_About this task_
Copy out the entries below exactly as they stand, but only from the line containing "Nb 5.836 4.583 22.681" through the line containing "Nb 7.214 4.302 25.642".

Segment Start: Data to examine

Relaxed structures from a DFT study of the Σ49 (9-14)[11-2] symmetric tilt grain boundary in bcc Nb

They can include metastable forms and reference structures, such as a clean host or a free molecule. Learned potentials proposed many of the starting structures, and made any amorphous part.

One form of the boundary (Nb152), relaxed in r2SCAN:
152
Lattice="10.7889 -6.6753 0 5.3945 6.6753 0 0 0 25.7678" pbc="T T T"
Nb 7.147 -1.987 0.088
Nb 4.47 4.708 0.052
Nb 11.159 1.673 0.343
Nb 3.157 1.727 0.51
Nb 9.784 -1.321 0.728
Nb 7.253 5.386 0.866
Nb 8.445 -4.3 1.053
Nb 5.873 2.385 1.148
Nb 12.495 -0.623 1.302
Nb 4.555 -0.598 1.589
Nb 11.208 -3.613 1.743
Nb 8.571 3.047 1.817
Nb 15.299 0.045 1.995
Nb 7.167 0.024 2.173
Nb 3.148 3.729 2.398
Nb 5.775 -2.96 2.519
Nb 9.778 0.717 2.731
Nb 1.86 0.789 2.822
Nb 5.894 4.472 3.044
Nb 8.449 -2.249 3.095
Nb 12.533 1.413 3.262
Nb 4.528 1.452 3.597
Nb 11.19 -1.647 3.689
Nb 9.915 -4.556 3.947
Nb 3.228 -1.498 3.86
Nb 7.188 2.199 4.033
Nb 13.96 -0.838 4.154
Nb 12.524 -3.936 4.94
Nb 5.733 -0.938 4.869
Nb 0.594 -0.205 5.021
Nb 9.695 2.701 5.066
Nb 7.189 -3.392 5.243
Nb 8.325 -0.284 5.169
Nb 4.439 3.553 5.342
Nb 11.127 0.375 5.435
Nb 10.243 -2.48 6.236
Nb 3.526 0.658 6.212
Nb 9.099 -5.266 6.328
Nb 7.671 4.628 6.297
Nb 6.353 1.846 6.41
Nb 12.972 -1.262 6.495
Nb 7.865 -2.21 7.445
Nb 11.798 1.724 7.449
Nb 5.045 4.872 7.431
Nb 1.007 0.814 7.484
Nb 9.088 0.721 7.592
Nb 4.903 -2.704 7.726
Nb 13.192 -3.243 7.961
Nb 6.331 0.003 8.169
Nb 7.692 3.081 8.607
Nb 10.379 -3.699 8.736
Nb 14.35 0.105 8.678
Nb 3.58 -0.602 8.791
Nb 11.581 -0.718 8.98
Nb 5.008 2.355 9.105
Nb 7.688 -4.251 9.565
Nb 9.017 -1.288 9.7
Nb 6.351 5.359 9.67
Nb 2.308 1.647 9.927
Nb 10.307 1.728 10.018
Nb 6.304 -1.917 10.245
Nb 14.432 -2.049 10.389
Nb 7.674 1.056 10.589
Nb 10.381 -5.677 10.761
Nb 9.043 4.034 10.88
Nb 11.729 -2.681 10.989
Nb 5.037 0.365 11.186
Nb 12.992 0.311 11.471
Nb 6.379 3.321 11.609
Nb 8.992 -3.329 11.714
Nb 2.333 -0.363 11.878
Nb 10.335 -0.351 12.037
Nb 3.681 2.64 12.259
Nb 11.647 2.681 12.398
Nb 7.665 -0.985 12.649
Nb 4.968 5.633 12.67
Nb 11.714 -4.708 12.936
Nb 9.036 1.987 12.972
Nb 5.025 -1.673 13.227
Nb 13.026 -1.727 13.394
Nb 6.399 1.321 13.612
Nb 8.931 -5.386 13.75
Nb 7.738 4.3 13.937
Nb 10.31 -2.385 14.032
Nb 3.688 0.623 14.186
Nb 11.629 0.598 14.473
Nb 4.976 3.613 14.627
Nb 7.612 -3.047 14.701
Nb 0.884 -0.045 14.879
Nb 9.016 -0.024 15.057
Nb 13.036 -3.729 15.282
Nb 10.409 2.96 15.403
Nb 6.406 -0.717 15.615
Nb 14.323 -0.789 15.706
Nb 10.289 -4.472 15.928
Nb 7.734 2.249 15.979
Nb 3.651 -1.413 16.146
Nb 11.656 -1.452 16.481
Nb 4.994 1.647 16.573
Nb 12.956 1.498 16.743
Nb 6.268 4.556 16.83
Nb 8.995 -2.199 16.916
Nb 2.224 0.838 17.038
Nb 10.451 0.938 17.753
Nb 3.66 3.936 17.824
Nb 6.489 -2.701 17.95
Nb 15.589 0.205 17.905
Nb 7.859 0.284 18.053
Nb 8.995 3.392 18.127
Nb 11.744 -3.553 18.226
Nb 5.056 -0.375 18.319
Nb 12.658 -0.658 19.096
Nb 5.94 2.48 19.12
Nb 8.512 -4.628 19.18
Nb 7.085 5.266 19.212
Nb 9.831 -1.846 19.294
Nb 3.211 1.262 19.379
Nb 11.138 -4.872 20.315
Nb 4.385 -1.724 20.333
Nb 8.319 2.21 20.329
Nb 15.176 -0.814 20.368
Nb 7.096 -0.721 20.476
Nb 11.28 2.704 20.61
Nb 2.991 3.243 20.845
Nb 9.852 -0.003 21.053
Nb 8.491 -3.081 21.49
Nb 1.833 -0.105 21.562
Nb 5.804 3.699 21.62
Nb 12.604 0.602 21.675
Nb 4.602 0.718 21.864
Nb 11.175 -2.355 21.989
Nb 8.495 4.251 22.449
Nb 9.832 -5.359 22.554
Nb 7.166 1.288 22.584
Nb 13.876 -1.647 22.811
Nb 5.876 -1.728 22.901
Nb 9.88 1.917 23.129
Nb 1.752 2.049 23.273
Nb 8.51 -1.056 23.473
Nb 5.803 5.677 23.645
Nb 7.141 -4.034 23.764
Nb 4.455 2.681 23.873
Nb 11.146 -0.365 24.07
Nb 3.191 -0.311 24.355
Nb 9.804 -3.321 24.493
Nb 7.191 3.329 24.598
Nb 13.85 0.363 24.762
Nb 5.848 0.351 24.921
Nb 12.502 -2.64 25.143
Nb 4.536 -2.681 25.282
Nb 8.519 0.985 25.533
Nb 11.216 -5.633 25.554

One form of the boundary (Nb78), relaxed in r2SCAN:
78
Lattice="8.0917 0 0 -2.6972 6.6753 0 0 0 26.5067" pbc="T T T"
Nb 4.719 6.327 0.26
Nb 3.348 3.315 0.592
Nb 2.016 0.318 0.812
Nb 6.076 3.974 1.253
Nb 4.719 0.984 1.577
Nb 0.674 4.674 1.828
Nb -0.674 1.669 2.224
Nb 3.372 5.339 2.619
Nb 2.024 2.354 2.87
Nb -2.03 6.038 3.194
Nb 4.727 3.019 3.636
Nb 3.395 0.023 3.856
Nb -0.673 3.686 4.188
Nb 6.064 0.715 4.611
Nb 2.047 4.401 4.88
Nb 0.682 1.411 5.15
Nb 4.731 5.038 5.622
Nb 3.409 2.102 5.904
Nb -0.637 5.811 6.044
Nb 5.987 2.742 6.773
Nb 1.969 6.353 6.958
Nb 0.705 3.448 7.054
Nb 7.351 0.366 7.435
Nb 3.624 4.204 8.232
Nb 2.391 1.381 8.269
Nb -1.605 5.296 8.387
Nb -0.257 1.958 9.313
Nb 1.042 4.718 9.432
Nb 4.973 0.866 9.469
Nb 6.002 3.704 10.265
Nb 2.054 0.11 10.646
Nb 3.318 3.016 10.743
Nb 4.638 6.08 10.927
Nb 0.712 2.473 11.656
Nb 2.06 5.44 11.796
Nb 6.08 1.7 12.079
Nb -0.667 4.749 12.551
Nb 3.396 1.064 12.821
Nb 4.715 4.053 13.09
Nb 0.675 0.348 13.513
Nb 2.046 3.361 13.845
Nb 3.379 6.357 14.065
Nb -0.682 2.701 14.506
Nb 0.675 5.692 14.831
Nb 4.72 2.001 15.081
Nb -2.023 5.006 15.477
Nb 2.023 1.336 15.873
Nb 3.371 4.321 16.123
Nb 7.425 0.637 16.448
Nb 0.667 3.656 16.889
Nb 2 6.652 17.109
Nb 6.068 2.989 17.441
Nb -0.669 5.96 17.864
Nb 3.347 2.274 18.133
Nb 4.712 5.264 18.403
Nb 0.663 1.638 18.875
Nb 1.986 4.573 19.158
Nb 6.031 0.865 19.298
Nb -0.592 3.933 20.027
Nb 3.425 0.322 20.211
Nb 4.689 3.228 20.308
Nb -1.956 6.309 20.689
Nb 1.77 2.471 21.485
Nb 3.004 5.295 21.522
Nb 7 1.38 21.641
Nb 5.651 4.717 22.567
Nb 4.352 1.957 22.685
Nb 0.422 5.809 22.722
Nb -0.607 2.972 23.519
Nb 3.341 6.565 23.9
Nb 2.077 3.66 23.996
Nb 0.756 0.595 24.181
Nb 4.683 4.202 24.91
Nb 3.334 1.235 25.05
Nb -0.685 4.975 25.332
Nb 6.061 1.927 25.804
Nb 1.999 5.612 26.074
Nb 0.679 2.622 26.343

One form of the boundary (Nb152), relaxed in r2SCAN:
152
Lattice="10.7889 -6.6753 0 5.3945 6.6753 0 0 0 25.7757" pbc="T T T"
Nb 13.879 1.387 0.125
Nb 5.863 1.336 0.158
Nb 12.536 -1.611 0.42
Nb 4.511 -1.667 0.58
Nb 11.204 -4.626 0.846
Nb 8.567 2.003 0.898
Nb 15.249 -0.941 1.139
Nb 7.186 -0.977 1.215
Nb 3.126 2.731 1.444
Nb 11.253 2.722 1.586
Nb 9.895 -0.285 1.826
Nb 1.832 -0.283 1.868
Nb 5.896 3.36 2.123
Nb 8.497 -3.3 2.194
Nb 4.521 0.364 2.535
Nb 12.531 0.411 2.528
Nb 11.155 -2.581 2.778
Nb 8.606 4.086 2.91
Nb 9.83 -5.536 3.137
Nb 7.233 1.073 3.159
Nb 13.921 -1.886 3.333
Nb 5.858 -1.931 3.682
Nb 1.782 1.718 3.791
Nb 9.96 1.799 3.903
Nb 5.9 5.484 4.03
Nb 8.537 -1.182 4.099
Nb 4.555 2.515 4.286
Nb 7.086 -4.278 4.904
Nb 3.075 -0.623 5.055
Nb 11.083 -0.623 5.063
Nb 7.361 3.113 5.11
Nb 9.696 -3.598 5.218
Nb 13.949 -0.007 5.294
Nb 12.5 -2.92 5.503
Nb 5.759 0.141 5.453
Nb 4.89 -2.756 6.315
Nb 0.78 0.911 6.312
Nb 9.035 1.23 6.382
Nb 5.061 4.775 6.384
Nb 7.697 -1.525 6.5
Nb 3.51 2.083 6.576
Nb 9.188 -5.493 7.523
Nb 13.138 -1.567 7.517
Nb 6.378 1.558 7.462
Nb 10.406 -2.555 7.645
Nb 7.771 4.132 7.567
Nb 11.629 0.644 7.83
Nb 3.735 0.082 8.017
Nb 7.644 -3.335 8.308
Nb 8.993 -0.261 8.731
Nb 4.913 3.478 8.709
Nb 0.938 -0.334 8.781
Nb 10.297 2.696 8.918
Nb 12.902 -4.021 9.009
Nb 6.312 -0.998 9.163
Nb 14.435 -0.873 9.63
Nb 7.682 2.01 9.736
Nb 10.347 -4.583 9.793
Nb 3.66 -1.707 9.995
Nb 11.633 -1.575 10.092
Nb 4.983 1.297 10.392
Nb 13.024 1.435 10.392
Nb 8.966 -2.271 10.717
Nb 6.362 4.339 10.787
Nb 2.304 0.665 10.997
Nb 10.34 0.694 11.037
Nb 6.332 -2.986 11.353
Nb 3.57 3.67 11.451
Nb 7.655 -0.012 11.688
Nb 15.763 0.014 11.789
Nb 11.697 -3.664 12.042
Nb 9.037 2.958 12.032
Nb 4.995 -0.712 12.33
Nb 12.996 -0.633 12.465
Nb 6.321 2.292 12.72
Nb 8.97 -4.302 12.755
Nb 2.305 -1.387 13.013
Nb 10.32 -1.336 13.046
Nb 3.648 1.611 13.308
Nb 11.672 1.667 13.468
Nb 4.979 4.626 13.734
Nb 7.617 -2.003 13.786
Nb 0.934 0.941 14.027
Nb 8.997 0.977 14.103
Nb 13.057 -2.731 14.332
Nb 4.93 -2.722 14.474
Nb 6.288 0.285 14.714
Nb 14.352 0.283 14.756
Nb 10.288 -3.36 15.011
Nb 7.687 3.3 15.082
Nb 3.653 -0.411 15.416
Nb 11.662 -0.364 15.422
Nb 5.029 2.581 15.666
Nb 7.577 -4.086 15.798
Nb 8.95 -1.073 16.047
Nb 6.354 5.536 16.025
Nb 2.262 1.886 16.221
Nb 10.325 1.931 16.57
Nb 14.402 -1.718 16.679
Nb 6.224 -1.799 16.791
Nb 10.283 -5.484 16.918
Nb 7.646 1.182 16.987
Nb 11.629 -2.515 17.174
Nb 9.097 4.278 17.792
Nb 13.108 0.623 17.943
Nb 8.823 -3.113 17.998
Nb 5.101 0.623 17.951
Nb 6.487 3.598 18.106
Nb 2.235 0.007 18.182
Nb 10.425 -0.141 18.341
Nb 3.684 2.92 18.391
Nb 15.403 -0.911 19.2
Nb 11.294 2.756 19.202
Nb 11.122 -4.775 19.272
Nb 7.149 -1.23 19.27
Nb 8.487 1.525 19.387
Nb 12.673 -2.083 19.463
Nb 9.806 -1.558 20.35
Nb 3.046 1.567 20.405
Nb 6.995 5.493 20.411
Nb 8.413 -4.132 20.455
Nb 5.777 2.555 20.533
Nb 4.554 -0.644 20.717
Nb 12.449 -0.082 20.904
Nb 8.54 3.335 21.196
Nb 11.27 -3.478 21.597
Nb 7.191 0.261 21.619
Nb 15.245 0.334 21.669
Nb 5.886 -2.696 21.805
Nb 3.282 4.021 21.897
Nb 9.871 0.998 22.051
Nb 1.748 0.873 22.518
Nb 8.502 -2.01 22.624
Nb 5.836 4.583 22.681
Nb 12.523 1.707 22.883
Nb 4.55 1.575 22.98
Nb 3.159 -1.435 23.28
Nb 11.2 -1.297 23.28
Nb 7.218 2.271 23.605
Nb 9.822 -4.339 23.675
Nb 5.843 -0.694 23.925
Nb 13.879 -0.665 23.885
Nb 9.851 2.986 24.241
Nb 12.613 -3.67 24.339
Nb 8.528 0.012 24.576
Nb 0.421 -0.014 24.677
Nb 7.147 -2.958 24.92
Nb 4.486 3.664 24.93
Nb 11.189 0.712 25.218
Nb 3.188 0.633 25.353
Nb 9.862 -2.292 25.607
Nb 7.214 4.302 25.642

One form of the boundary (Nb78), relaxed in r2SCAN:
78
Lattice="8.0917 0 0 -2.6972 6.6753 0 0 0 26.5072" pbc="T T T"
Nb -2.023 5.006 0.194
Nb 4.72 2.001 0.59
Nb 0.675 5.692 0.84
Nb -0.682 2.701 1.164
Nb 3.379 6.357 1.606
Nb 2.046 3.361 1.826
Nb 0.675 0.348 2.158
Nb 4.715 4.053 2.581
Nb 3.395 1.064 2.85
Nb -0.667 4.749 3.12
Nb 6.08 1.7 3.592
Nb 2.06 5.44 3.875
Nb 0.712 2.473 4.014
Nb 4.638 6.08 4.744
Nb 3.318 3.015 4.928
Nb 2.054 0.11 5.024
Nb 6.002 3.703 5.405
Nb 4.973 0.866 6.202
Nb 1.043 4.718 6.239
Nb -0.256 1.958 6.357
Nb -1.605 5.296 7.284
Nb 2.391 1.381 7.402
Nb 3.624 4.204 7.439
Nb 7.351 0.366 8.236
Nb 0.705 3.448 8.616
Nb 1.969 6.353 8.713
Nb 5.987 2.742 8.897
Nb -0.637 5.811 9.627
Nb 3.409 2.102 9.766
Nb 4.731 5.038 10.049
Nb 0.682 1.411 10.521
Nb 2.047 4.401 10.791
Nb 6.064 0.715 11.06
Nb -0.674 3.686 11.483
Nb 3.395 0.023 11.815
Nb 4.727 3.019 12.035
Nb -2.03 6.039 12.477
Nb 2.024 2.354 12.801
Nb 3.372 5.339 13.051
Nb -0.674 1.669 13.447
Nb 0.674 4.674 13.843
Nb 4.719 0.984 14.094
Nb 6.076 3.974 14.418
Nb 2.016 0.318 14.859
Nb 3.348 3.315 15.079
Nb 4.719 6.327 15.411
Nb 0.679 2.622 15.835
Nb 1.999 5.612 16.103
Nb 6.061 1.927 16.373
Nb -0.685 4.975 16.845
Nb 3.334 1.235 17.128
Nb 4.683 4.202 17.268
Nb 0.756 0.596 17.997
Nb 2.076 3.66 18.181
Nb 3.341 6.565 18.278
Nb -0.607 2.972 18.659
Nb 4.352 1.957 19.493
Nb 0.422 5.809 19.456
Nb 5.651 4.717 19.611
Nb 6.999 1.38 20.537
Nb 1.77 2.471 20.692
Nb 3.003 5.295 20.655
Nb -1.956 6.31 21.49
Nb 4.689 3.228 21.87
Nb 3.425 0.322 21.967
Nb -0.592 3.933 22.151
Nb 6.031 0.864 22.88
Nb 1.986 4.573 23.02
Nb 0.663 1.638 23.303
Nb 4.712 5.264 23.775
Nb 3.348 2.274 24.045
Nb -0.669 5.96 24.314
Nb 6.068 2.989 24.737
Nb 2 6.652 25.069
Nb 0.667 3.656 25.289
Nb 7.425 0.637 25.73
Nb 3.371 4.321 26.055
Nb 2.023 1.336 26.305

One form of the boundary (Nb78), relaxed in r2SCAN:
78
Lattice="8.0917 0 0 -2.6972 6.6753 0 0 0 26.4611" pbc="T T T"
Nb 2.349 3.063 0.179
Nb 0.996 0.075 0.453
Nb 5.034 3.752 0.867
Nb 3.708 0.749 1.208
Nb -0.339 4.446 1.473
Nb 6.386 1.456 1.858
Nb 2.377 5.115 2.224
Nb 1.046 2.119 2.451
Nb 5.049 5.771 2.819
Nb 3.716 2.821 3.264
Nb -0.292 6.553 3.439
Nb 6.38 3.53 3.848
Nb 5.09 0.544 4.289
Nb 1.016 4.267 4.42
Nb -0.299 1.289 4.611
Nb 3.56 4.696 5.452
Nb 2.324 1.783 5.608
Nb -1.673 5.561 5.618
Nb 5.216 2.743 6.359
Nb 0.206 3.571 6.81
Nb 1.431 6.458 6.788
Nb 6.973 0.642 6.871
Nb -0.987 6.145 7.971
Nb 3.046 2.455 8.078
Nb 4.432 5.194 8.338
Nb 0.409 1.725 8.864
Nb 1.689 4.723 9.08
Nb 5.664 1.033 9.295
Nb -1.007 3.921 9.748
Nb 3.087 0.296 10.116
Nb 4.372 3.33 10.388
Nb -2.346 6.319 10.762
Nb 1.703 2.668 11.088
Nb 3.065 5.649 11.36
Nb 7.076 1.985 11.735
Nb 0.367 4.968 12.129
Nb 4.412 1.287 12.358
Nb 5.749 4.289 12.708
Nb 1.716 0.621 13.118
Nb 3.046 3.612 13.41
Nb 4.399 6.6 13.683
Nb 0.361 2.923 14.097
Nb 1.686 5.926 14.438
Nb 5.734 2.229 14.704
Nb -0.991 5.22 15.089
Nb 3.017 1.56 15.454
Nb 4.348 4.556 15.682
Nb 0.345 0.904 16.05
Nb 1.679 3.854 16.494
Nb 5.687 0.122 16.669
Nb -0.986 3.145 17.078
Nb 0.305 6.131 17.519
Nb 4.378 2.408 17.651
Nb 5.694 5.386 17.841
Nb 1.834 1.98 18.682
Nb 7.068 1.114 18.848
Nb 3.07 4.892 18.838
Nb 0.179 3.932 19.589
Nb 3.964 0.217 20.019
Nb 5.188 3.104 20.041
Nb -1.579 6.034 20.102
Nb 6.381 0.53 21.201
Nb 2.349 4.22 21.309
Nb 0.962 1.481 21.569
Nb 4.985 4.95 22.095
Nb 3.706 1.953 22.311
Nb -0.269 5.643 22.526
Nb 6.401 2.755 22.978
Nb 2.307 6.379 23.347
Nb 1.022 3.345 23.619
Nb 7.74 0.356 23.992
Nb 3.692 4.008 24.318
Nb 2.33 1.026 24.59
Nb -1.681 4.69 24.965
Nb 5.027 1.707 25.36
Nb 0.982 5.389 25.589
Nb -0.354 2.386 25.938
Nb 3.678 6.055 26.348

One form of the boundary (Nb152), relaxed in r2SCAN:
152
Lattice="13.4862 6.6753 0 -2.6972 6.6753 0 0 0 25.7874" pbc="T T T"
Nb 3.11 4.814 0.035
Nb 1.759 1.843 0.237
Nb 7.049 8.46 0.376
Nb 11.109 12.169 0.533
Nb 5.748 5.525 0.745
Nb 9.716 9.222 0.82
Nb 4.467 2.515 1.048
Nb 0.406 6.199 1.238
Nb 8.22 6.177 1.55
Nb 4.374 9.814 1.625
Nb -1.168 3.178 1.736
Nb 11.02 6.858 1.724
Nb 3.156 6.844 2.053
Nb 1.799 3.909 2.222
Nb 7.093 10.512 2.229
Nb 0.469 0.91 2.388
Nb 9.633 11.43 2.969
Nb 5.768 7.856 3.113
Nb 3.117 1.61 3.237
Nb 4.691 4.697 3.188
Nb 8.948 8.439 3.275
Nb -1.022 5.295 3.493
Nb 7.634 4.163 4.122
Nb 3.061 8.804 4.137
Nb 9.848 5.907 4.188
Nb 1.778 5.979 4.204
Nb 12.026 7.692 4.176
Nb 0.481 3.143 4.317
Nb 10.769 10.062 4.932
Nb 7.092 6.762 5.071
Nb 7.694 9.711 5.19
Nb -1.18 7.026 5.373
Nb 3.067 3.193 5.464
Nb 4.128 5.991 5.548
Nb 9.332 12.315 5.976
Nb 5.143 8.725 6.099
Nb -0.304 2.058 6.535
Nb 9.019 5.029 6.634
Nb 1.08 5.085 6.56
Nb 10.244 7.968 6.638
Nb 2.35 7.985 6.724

Segment End: Data to examine

_Completed exercise_
Nb 5.836 4.583 22.681
Nb 12.523 1.707 22.883
Nb 4.55 1.575 22.98
Nb 3.159 -1.435 23.28
Nb 11.2 -1.297 23.28
Nb 7.218 2.271 23.605
Nb 9.822 -4.339 23.675
Nb 5.843 -0.694 23.925
Nb 13.879 -0.665 23.885
Nb 9.851 2.986 24.241
Nb 12.613 -3.67 24.339
Nb 8.528 0.012 24.576
Nb 0.421 -0.014 24.677
Nb 7.147 -2.958 24.92
Nb 4.486 3.664 24.93
Nb 11.189 0.712 25.218
Nb 3.188 0.633 25.353
Nb 9.862 -2.292 25.607
Nb 7.214 4.302 25.642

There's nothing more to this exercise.